» **Goal of the exercise**: Copy exactly the lines of the records below, and only those lines, beginning with the line that contains "CdAs₂O₆ in P-31m, (10-11)" and ending with the line that contains "Li₂SrSn₂Te₄ in R-3m; r2SCAN; ε∞ (r2SCAN) 9.95".

» **Records for this exercise**:
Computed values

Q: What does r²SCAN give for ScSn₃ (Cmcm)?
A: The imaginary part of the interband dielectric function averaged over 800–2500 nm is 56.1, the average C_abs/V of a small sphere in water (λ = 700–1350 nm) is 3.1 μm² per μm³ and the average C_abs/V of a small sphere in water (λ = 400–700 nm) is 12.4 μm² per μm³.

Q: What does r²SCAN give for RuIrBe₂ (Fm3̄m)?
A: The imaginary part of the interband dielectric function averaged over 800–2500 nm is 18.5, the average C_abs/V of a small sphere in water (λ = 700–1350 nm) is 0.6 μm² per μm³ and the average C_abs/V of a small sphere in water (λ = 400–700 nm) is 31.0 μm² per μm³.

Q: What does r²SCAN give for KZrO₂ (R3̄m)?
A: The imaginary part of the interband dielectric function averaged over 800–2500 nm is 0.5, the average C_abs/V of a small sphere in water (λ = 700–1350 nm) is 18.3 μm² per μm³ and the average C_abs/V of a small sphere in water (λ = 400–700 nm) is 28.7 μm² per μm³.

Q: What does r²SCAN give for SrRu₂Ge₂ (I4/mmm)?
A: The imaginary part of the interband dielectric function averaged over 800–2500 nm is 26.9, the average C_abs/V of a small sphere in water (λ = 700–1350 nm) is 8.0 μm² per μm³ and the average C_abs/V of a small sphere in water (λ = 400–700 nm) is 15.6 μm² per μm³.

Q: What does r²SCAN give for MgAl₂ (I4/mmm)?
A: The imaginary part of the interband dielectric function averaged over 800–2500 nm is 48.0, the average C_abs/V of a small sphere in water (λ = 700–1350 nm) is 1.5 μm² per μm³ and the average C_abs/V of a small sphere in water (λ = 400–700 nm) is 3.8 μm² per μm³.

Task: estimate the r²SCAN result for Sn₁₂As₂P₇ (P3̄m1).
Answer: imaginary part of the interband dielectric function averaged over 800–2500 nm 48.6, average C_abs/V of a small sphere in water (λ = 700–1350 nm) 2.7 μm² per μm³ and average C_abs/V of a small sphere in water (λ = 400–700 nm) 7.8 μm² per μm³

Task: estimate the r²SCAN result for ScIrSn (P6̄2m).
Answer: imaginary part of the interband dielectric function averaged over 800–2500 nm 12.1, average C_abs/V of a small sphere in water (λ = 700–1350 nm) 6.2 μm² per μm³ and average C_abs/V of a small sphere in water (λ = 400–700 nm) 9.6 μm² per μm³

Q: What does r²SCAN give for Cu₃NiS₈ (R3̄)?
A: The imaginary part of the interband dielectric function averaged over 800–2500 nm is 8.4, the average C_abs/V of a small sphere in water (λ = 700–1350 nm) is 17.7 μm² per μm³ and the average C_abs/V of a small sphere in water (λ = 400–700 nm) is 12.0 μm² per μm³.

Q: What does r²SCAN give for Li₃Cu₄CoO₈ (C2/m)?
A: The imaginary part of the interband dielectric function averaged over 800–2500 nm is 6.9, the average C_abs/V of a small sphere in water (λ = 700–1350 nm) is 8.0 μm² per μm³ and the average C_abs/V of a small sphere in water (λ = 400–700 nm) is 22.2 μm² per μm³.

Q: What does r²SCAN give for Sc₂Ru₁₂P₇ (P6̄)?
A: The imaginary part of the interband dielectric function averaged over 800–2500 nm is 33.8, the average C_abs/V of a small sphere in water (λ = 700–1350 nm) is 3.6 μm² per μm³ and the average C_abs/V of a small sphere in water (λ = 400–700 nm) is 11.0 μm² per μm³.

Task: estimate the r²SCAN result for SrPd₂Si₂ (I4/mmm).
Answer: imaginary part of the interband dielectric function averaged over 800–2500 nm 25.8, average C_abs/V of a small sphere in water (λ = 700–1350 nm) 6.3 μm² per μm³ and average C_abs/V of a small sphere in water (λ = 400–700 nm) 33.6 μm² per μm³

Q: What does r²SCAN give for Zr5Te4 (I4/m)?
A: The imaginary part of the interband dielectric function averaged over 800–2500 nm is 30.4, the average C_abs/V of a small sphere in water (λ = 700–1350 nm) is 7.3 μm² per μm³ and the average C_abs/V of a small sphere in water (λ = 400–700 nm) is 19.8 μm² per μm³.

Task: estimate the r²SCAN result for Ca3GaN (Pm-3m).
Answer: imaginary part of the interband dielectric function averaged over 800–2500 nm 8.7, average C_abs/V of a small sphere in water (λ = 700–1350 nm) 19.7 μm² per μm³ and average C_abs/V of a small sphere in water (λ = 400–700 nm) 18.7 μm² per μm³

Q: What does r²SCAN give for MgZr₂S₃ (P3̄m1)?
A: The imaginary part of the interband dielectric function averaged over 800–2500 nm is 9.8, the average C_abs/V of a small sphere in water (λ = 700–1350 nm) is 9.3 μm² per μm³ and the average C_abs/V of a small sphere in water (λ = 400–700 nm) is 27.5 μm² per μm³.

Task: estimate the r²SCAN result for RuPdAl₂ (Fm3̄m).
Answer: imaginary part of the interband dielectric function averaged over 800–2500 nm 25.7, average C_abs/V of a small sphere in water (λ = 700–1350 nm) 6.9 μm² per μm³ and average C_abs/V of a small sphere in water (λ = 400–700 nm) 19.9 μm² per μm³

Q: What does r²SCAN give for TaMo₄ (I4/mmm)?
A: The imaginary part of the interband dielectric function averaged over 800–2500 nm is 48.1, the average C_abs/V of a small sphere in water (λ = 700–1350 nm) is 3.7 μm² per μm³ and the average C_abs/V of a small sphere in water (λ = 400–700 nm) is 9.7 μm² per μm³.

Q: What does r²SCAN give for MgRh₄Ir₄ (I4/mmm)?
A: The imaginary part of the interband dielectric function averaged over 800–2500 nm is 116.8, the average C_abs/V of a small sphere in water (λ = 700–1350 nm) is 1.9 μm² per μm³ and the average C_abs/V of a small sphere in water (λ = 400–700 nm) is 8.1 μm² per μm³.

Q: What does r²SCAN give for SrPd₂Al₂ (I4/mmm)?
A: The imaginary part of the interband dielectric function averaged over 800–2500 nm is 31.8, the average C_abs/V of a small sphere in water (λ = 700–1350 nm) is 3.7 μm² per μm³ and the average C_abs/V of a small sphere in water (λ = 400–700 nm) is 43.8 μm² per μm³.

* * *

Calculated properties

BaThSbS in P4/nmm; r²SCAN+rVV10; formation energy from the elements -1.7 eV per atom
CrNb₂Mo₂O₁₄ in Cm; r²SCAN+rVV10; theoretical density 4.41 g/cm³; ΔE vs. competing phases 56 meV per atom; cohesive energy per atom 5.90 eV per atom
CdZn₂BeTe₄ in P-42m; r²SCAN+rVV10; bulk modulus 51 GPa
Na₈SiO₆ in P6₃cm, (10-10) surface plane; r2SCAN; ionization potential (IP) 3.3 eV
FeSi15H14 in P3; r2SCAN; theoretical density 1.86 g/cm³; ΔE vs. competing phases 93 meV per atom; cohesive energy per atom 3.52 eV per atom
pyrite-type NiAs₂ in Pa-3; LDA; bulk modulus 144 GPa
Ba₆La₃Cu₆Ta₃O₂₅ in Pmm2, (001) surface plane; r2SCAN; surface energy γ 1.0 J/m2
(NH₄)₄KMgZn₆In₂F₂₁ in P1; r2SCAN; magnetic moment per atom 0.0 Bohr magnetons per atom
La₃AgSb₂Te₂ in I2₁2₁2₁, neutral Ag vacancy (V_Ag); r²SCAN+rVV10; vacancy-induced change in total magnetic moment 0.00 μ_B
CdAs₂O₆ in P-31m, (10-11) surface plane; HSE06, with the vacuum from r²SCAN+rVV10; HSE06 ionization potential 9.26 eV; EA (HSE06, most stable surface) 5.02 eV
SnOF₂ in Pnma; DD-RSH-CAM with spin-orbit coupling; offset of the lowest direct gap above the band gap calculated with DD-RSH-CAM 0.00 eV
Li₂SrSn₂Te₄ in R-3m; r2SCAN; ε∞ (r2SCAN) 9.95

» **Solution to this task**:
CdAs₂O₆ in P-31m, (10-11) surface plane; HSE06, with the vacuum from r²SCAN+rVV10; HSE06 ionization potential 9.26 eV; EA (HSE06, most stable surface) 5.02 eV
SnOF₂ in Pnma; DD-RSH-CAM with spin-orbit coupling; offset of the lowest direct gap above the band gap calculated with DD-RSH-CAM 0.00 eV
Li₂SrSn₂Te₄ in R-3m; r2SCAN; ε∞ (r2SCAN) 9.95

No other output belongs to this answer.